WHAT THIS TASK INVOLVES: Would you please restate all of the data exactly?

DATASET RECORDS:
Simulation summary

With PBEsol ΔSCF on r²SCAN+rVV10 geometries, we obtain for a surface Mg atom (bonded to 5 O, and to N of the adsorbate; 0.1 Å above the adsorbate-free surface's top heavy atom; one of 2 alike) beside intact adsorbed N2H4 on bare MgO(100) (coverage 0.71 per nm²) a Mg 2p3/2 binding energy shift relative to the substrate peak of 0.62 eV.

| Crystal | System | Theory | Remark | Quadrupole coupling C_Q of ⁷¹Ga [MHz] | Field-gradient asymmetry η |
|---|---|---|---|---|---|
| low-density amorphous InGaZnO4 (5.53 g/cm³) | Ga atom (bonded to 4 O; 3.83 Å from the defect) at interstitial H (charge -1; as H on metal; nearest metals In at 1.9 Å, In at 2.0 Å, Zn at 2.2 Å, Ga at 3.2 Å and Zn at 3.3 Å) | r²SCAN | such values missed their lab check; a learned potential made the glass; usually not the lowest form at this charge | -12.3 | 0.39 |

OUTPUT OF THE TASK:
Simulation summary

With PBEsol ΔSCF on r²SCAN+rVV10 geometries, we obtain for a surface Mg atom (bonded to 5 O, and to N of the adsorbate; 0.1 Å above the adsorbate-free surface's top heavy atom; one of 2 alike) beside intact adsorbed N2H4 on bare MgO(100) (coverage 0.71 per nm²) a Mg 2p3/2 binding energy shift relative to the substrate peak of 0.62 eV.

| Crystal | System | Theory | Remark | Quadrupole coupling C_Q of ⁷¹Ga [MHz] | Field-gradient asymmetry η |
|---|---|---|---|---|---|
| low-density amorphous InGaZnO4 (5.53 g/cm³) | Ga atom (bonded to 4 O; 3.83 Å from the defect) at interstitial H (charge -1; as H on metal; nearest metals In at 1.9 Å, In at 2.0 Å, Zn at 2.2 Å, Ga at 3.2 Å and Zn at 3.3 Å) | r²SCAN | such values missed their lab check; a learned potential made the glass; usually not the lowest form at this charge | -12.3 | 0.39 |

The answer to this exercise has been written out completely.